EXERCISE PROMPT:
Output, without alteration, the first line of the entries and each line after it, stopping with the line that contains "Ru 9.572 9.306 12.129".

(Collected data entries)
··········

Si 1.196 3.384 6
Si 8.375 3.384 6
Ru -1.196 4.23 6
Ru 5.982 4.23 6
Si 3.59 5.076 6
Si 10.768 5.076 6
Ru 1.196 5.922 6
Ru 8.375 5.922 6
Si -1.196 6.768 6
Si 5.982 6.768 6
Ru 3.59 7.614 6
Ru 10.768 7.614 6
Si 1.197 8.46 6
Si 8.375 8.46 6
Ru -1.196 9.306 6
Ru 5.982 9.306 6
Si -3.59 10.152 6
Si 3.59 10.152 6
Ru 1.197 10.999 6
Ru 8.375 10.999 6
Si 0 0 8.072
Si 7.179 0 8.072
Ru 4.786 0.846 8.072
Ru 11.965 0.846 8.072
Si 2.393 1.692 8.072
Si 9.572 1.692 8.072
Ru 0 2.538 8.072
Ru 7.179 2.538 8.072
Si 4.786 3.384 8.072
Si 11.965 3.384 8.072
Ru 2.393 4.23 8.072
Ru 9.572 4.23 8.072
Si 0 5.076 8.072
Si 7.179 5.076 8.072
Ru -2.393 5.922 8.072
Ru 4.786 5.922 8.072
Si 2.393 6.768 8.072
Si 9.572 6.768 8.072
Ru 0 7.614 8.072
Ru 7.179 7.614 8.072
Si -2.393 8.46 8.072
Si 4.786 8.46 8.072
Ru 2.393 9.306 8.072
Ru 9.572 9.306 8.072
Si 0 10.152 8.072
Si 7.179 10.152 8.072
Ru -2.393 10.999 8.072
Ru 4.786 10.999 8.072
Ru 1.182 0.854 10.076
Ru 8.376 0.852 10.086
Ru 3.58 2.537 10.065
Ru 10.775 2.54 10.082
Ru -1.191 4.241 10.087
Ru 5.992 4.222 10.076
Ru 8.377 5.929 10.087
Ru 1.174 5.951 10.107
Ru 3.569 7.646 10.107
Ru 10.766 7.62 10.086
Ru -1.179 9.27 10.107
Ru 5.969 9.304 10.089
Ru 1.227 10.971 10.107
Ru 8.371 10.985 10.085
Si 10.771 0.003 10.176
Si 5.987 1.699 10.17
Si 13.161 1.692 10.186
Si 1.193 3.381 10.178
Si 8.379 3.385 10.188
Si 3.601 5.058 10.173
Si 10.766 5.076 10.175
Si -1.202 6.763 10.209
Si 5.987 6.766 10.177
Si 8.372 8.46 10.191
Si -3.597 10.149 10.171
Si 3.596 10.158 10.207
Si -1.196 11.841 10.177
Si 1.185 8.477 10.262
Ru 11.971 0.842 12.118
Ru 4.794 0.872 12.094
Ru -0.006 2.548 12.124
Ru 7.179 2.541 12.126
Ru 2.396 4.207 12.11
Ru 9.576 4.23 12.118
Ru 4.806 5.908 12.107
Ru 11.927 5.916 12.123
Si 2.441 6.699 12.146
Ru 7.167 7.613 12.124
Ru 9.572 9.306 12.129
Ru -2.418 11.003 12.097
Ru 4.803 11.032 12.124
Si 7.168 0.003 12.223
Si -2.384 8.47 12.219
Si 14.351 0.003 12.3
Si 2.39 1.684 12.258
Si 9.586 1.715 12.3
Si 4.792 3.391 12.312
Si 11.955 3.368 12.307
Si -0.015 5.056 12.26
Si 7.192 5.071 12.301
Si 9.541 6.761 12.296
Ru 0.039 7.594 12.273
Si 4.802 8.468 12.259
Ru 2.395 9.269 12.272
Si 7.194 10.153 12.289
Si -0.074 10.261 12.573
C 0.919 7.576 14.442
C 2.124 8.435 14.443
C -0.222 8.409 14.463
C 0.208 9.848 14.461
C 1.709 9.784 14.467
H 0.939 6.539 14.773
H -1.2 8.093 14.82
H 3.098 8.078 14.774
H 2.327 10.607 14.822
H -0.269 10.516 15.188

A slab (C5H5Ru56Si56), relaxed in rev-vdW-DF2 with the first 56 atoms held:
122
Lattice="14.3579 0 0 -4.786 11.8446 0 0 0 25" pbc="T T F"
Si 3.59 0 6
Si 10.768 0 6
Ru 1.196 0.846 6
Ru 8.375 0.846 6
Relaxed structures: P4/nmm BaZrN2(001) on F-43m BP(100)

5 cells of BaZrN2(001) on 8 of BP(100), with [2-10] along [001]; the film is strained by −2.7% and −2.7% in the plane and +3.4% along its normal. The learned potential PET-MAD placed the film on the substrate, for up to three pairs of terminations. DFT then relaxed up to 6 Å on each side of the interface, with the rest of the substrate held and the rest of the film rigid, and the same atoms of each slab alone.

The interface (80 B, 30 Ba, 60 N, 80 P and 30 Zr atoms), relaxed in r2SCAN+rVV10:
280
Lattice="6.4021 6.4021 0 -6.4021 6.4021 0 0 0 64" pbc="T T F"
P 0.001 4.794 7.197
P -3.2 7.995 7.197
P 3.202 7.995 7.197
P 0.001 11.196 7.197
B -1.128 4.801 8.666
B 1.129 4.803 8.67
B -4.329 8.002 8.666
B -2.072 8.004 8.67
B 2.073 8.002 8.666
B 4.33 8.004 8.67
B -1.128 11.203 8.666
B 1.129 11.205 8.67
P -1.6 3.201 9.646
P 1.602 3.201 9.644
P -4.801 6.402 9.646
P -1.599 6.402 9.644
P 1.602 6.402 9.646
P 4.803 6.402 9.644
P -1.599 9.603 9.646
P 1.602 9.603 9.644
B 0.001 0.044 10.8
B -3.2 3.245 10.8
B 0.001 3.156 10.801
B 3.202 3.245 10.8
B -3.2 6.357 10.801
B 0.001 6.446 10.8
B 3.202 6.357 10.801
B 0.001 9.558 10.801
P 0.001 4.801 11.912
P -3.2 8.002 11.912
P 3.202 8.002 11.912
P 0.001 11.203 11.912
P 0 1.599 11.951
P -3.201 4.801 11.951
P 3.201 4.801 11.951
P 0 8.002 11.951
B -1.601 1.601 13.063
B 1.6 1.601 13.063
B -4.802 4.802 13.063
B -1.6 4.802 13.063
B 1.601 4.802 13.063
B 4.802 4.802 13.063
B -1.601 8.003 13.063
B 1.601 8.003 13.063
P -1.601 3.201 14.195
P 1.6 3.201 14.195
P -4.802 6.402 14.195
P -1.601 6.402 14.195
P 1.6 6.402 14.195
P 4.802 6.402 14.195
P -1.601 9.603 14.195
P 1.601 9.603 14.195
B 0 0 15.327
B -3.201 3.201 15.327
B 0 3.201 15.327
B 3.201 3.201 15.327
B -3.201 6.402 15.327
B 0 6.402 15.327
B 3.201 6.402 15.327
B 0 9.603 15.327
P 0 1.601 16.458
P -3.201 4.802 16.458
P 0 4.802 16.458
P 3.201 4.802 16.458
P -3.201 8.003 16.458
P 0 8.003 16.458
P 3.201 8.003 16.458
P 0 11.204 16.458
B -1.601 1.601 17.59
B 1.601 1.601 17.59
B -4.802 4.802 17.59
B -1.6 4.802 17.59
B 1.601 4.802 17.59
B 4.802 4.802 17.59
B -1.601 8.003 17.59
B 1.601 8.003 17.59
P -1.601 3.201 18.722
P 1.6 3.201 18.722
P -4.802 6.402 18.722
P -1.601 6.402 18.722
P 1.6 6.402 18.722
P 4.802 6.402 18.722
P -1.601 9.603 18.722
P 1.601 9.603 18.722
B 0 0 19.854
B -3.201 3.201 19.854
B 0 3.201 19.854
B 3.201 3.201 19.854
B -3.201 6.402 19.854
B 0 6.402 19.854
B 3.201 6.402 19.854
B 0 9.603 19.854
P 0 1.601 20.985
P -3.201 4.802 20.985
P 0 4.802 20.985
P 3.201 4.802 20.985
P -3.201 8.003 20.985
P 0 8.003 20.985
P 3.201 8.003 20.985
P 0 11.204 20.985
B -1.601 1.601 22.117
B 1.6 1.601 22.117
B -4.802 4.802 22.117
B -1.6 4.802 22.117
B 1.601 4.802 22.117
B 4.802 4.802 22.117
B -1.601 8.003 22.117
B 1.601 8.003 22.117
P -1.601 3.201 23.249
P 1.6 3.201 23.249
P -4.802 6.402 23.249
P -1.601 6.402 23.249
P 1.6 6.402 23.249
P 4.802 6.402 23.249
P -1.601 9.603 23.249
P 1.601 9.603 23.249
B -0.002 0.004 24.384
B -3.198 3.21 24.382
B 0.004 3.19 24.383
B 3.197 3.209 24.383
B -3.204 6.387 24.382
B 0.002 6.415 24.382
B 3.203 6.396 24.383
B -0.004 9.592 24.383
P -0.022 1.594 25.544
P -3.176 4.796 25.546
P 0.029 4.805 25.486
P 3.222 4.805 25.542
P -3.231 7.996 25.487
P -0.027 8.005 25.547
P 3.182 8.006 25.493
P 0.018 11.198 25.494
B -1.506 4.805 26.648
B 1.595 4.819 26.654
B -4.797 7.981 26.656
B -1.698 7.994 26.651
B 1.614 8.019 26.651
B 4.731 8.008 26.66
B -1.532 11.194 26.659
B 1.586 11.182 26.654
P -1.593 3.218 27.815
P 1.6 3.2 27.779
P -4.789 6.358 27.814
P -1.604 6.397 27.814
P 1.586 6.441 27.809
P 4.8 6.4 27.814
P -1.609 9.583 27.817
P 1.6 9.598 27.836
B 0.017 0.406 28.788
B 0.022 2.773 28.793
B 3.178 3.629 28.793
B -3.191 3.723 28.799
B -3.186 5.839 28.806
B 3.179 5.993 28.786
B -0.019 6.95 28.801
B -0.012 9.069 28.801
P 0.522 1.583 30.157
P 2.673 4.82 30.156
P -3.442 4.765 30.337
P 0.217 8.015 30.338
Ba 0.374 5.622 32.689
Ba -3.645 7.099 32.698
Ba -1.089 1.841 32.938
Ba 4.218 4.44 32.95
Ba 1.575 9.566 32.882
N 1.566 3.145 33.443
N -2.275 4.414 33.39
N -0.995 8.267 33.392
N 2.857 6.955 33.452
N 0.274 12.134 33.452
Zr 1.565 3.144 35.42
Zr -2.278 4.446 35.381
Zr 2.833 6.971 35.428
Zr -0.989 8.242 35.382
Zr 0.298 12.119 35.429
N -0.372 3.786 36.21
N -4.185 5.066 36.236
N -1.635 6.343 36.224
N 4.767 6.343 36.232
N 0.915 7.621 36.239
N -2.899 8.9 36.206
N 3.481 8.914 36.19
N -0.349 10.175 36.191
N 0.924 1.233 36.259
N 2.207 5.052 36.26
Zr -1.005 1.87 36.977
Zr 4.136 4.414 36.976
Zr 0.28 5.697 36.98
Zr -3.55 6.989 36.979
Zr 1.567 9.545 36.973
N -0.994 1.861 38.995
N 4.127 4.422 38.995
N 0.286 5.702 38.995
N -3.555 6.983 38.995
N 1.567 9.543 38.995
Ba 1.565 3.143 39.245
Ba -2.276 4.423 39.245
Ba 2.846 6.984 39.245
Ba -0.995 8.264 39.245
Ba 0.285 12.106 39.245
Ba -0.996 1.862 41.816
Ba 4.126 4.423 41.816
Ba 0.284 5.704 41.816
Ba -3.557 6.984 41.816
Ba 1.565 9.545 41.816
N 1.566 3.14 42.063
N -2.275 4.42 42.063
N 2.847 6.981 42.063
N -0.995 8.261 42.063
N 0.286 12.103 42.063
Zr 1.567 3.14 44.073
Zr -2.274 4.421 44.073
Zr 2.847 6.981 44.073
Zr -0.994 8.262 44.073
Zr 0.286 12.103 44.073
N 0.927 1.22 44.854
N -0.354 3.78 44.852
N -4.195 5.06 44.852
N 2.208 5.061 44.854
N -1.634 6.341 44.854
N 4.768 6.341 44.852
N 0.927 7.621 44.852
N -2.914 8.902 44.852
N 3.488 8.902 44.854
N -0.353 10.182 44.854
Zr -0.994 1.86 45.634
Zr 4.127 4.421 45.634
Zr 0.286 5.701 45.634
Zr -3.555 6.982 45.634
Zr 1.566 9.542 45.634
N -0.994 1.861 47.643
N 4.127 4.422 47.643
N 0.286 5.702 47.643
N -3.555 6.983 47.643
N 1.567 9.543 47.643
Ba 1.565 3.143 47.893
Ba -2.276 4.423 47.893
Ba 2.846 6.984 47.893
Ba -0.995 8.264 47.893
Ba 0.285 12.106 47.893
Ba -0.996 1.862 50.464
Ba 4.126 4.423 50.464
Ba 0.284 5.704 50.464
Ba -3.557 6.984 50.464
Ba 1.565 9.545 50.464
N 1.566 3.14 50.712
N -2.275 4.42 50.712
N 2.847 6.981 50.712
N -0.995 8.261 50.712
N 0.286 12.103 50.712
Zr 1.569 3.139 52.72
Zr -2.272 4.42 52.72
Zr 2.849 6.981 52.72
Zr -0.992 8.261 52.72
Zr 0.288 12.102 52.72
N 0.928 1.217 53.483
N -0.351 3.777 53.483
N -4.192 5.058 53.483
N 2.209 5.058 53.483
N -1.633 6.338 53.483
N 4.771 6.338 53.483
N 0.93 7.619 53.483
N -2.912 8.899 53.483
N 3.489 8.899 53.483
N -0.352 10.18 53.483
Zr -0.994 1.858 54.271
Zr 4.127 4.419 54.271
Zr 0.286 5.7 54.271
Zr -3.555 6.98 54.271
Zr 1.567 9.541 54.271
N -0.995 1.854 56.263
N 4.126 4.415 56.263
N 0.285 5.695 56.263
N -3.556 6.976 56.263
N 1.566 9.536 56.263
Ba 1.569 3.142 56.709
Ba -2.272 4.423 56.709
Ba 2.849 6.984 56.709
Ba -0.992 8.264 56.709
Ba 0.288 12.105 56.709

The strained slab of P4/nmm BaZrN2(001) alone (30 Ba, 60 N and 30 Zr atoms), relaxed in r2SCAN+rVV10:
120
Lattice="6.4021 6.4021 0 -6.4021 6.4021 0 0 0 38.4" pbc="T T F"
Ba -0.998 1.847 7.445
Ba 4.125 4.409 7.444
Ba 0.283 5.688 7.445
Ba -3.558 6.97 7.445
Ba 1.563 9.53 7.444
N 1.555 3.121 7.781
N -2.285 4.402 7.781
N 2.836 6.963 7.781
N -1.006 8.243 7.781
N 0.275 12.084 7.781
Zr 1.558 3.124 9.776
Zr -2.283 4.404 9.776
Zr 2.838 6.965 9.776
Zr -1.003 8.245 9.776
Zr 0.278 12.087 9.776
N 0.918 1.203 10.559
N -0.363 3.764 10.558
N -4.204 5.044 10.559
N 2.198 5.045 10.559
N -1.643 6.325 10.559
N 4.759 6.325 10.559
N 0.918 7.605 10.559
N -2.923 8.886 10.559
N 3.478 8.886 10.559
N -0.363 10.166 10.559
Zr -1.003 1.843 11.335
Zr 4.119 4.404 11.335
Zr 0.277 5.685 11.335
Zr -3.564 6.965 11.335
Zr 1.558 9.526 11.335
N -1.003 1.843 13.343
N 4.119 4.404 13.343
N 0.277 5.684 13.343
N -3.564 6.965 13.343
N 1.558 9.526 13.343
Ba 1.557 3.125 13.592
Ba -2.285 4.405 13.592
Ba 2.837 6.966 13.592
Ba -1.004 8.247 13.592
Ba 0.276 12.088 13.592
Ba -1.005 1.845 16.163
Ba 4.117 4.405 16.163
Ba 0.276 5.686 16.163
Ba -3.566 6.966 16.163
Ba 1.556 9.527 16.163
N 1.558 3.122 16.411
N -2.284 4.402 16.411
N 2.838 6.963 16.411
N -1.003 8.244 16.411
N 0.277 12.085 16.411
Zr 1.558 3.122 18.421
Zr -2.283 4.403 18.421
Zr 2.838 6.964 18.421
Zr -1.003 8.244 18.421
Zr 0.278 12.085 18.421
N 0.918 1.202 19.202
N -0.362 3.762 19.199
N -4.204 5.043 19.199
N 2.199 5.043 19.202
N -1.642 6.323 19.202
N 4.759 6.323 19.199
N 0.918 7.603 19.199
N -2.923 8.884 19.199
N 3.479 8.884 19.202
N -0.362 10.165 19.202
Zr -1.003 1.842 19.982
Zr 4.119 4.403 19.982
Zr 0.277 5.683 19.982
Zr -3.564 6.964 19.982
Zr 1.558 9.525 19.982
N -1.003 1.843 21.991
N 4.119 4.404 21.991
N 0.277 5.684 21.991
N -3.564 6.965 21.991
N 1.558 9.526 21.991
Ba 1.557 3.125 22.24
Ba -2.285 4.405 22.24
Ba 2.837 6.966 22.24
Ba -1.004 8.247 22.24
Ba 0.276 12.088 22.24
Ba -1.005 1.845 24.811
Ba 4.117 4.405 24.811
Ba 0.276 5.686 24.811
Ba -3.566 6.966 24.811
Ba 1.556 9.527 24.811
N 1.558 3.122 25.059
N -2.284 4.402 25.059
N 2.838 6.963 25.059
N -1.003 8.244 25.059
N 0.277 12.085 25.059
Zr 1.56 3.122 27.067
Zr -2.281 4.402 27.067
Zr 2.841 6.963 27.067
Zr -1.001 8.243 27.067
Zr 0.28 12.085 27.067
N 0.919 1.199 27.83
N -0.359 3.76 27.831
N -4.201 5.04 27.831
N 2.2 5.04 27.83
N -1.641 6.32 27.83
N 4.762 6.321 27.831
N 0.921 7.601 27.831
N -2.92 8.881 27.831
N 3.48 8.881 27.83
N -0.361 10.162 27.83
Zr -1.003 1.841 28.618
Zr 4.119 4.401 28.618
Zr 0.277 5.682 28.618
Zr -3.564 6.962 28.618
Zr 1.558 9.523 28.618
N -1.004 1.836 30.61
N 4.118 4.397 30.61
N 0.276 5.677 30.61
N -3.565 6.958 30.61
N 1.557 9.518 30.61
Ba 1.56 3.125 31.056
Ba -2.281 4.405 31.056
Ba 2.841 6.966 31.056
Ba -1.001 8.246 31.056
Ba 0.28 12.088 31.056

··········

RESPONSE FOR THIS EXERCISE:
Si 1.196 3.384 6
Si 8.375 3.384 6
Ru -1.196 4.23 6
Ru 5.982 4.23 6
Si 3.59 5.076 6
Si 10.768 5.076 6
Ru 1.196 5.922 6
Ru 8.375 5.922 6
Si -1.196 6.768 6
Si 5.982 6.768 6
Ru 3.59 7.614 6
Ru 10.768 7.614 6
Si 1.197 8.46 6
Si 8.375 8.46 6
Ru -1.196 9.306 6
Ru 5.982 9.306 6
Si -3.59 10.152 6
Si 3.59 10.152 6
Ru 1.197 10.999 6
Ru 8.375 10.999 6
Si 0 0 8.072
Si 7.179 0 8.072
Ru 4.786 0.846 8.072
Ru 11.965 0.846 8.072
Si 2.393 1.692 8.072
Si 9.572 1.692 8.072
Ru 0 2.538 8.072
Ru 7.179 2.538 8.072
Si 4.786 3.384 8.072
Si 11.965 3.384 8.072
Ru 2.393 4.23 8.072
Ru 9.572 4.23 8.072
Si 0 5.076 8.072
Si 7.179 5.076 8.072
Ru -2.393 5.922 8.072
Ru 4.786 5.922 8.072
Si 2.393 6.768 8.072
Si 9.572 6.768 8.072
Ru 0 7.614 8.072
Ru 7.179 7.614 8.072
Si -2.393 8.46 8.072
Si 4.786 8.46 8.072
Ru 2.393 9.306 8.072
Ru 9.572 9.306 8.072
Si 0 10.152 8.072
Si 7.179 10.152 8.072
Ru -2.393 10.999 8.072
Ru 4.786 10.999 8.072
Ru 1.182 0.854 10.076
Ru 8.376 0.852 10.086
Ru 3.58 2.537 10.065
Ru 10.775 2.54 10.082
Ru -1.191 4.241 10.087
Ru 5.992 4.222 10.076
Ru 8.377 5.929 10.087
Ru 1.174 5.951 10.107
Ru 3.569 7.646 10.107
Ru 10.766 7.62 10.086
Ru -1.179 9.27 10.107
Ru 5.969 9.304 10.089
Ru 1.227 10.971 10.107
Ru 8.371 10.985 10.085
Si 10.771 0.003 10.176
Si 5.987 1.699 10.17
Si 13.161 1.692 10.186
Si 1.193 3.381 10.178
Si 8.379 3.385 10.188
Si 3.601 5.058 10.173
Si 10.766 5.076 10.175
Si -1.202 6.763 10.209
Si 5.987 6.766 10.177
Si 8.372 8.46 10.191
Si -3.597 10.149 10.171
Si 3.596 10.158 10.207
Si -1.196 11.841 10.177
Si 1.185 8.477 10.262
Ru 11.971 0.842 12.118
Ru 4.794 0.872 12.094
Ru -0.006 2.548 12.124
Ru 7.179 2.541 12.126
Ru 2.396 4.207 12.11
Ru 9.576 4.23 12.118
Ru 4.806 5.908 12.107
Ru 11.927 5.916 12.123
Si 2.441 6.699 12.146
Ru 7.167 7.613 12.124
Ru 9.572 9.306 12.129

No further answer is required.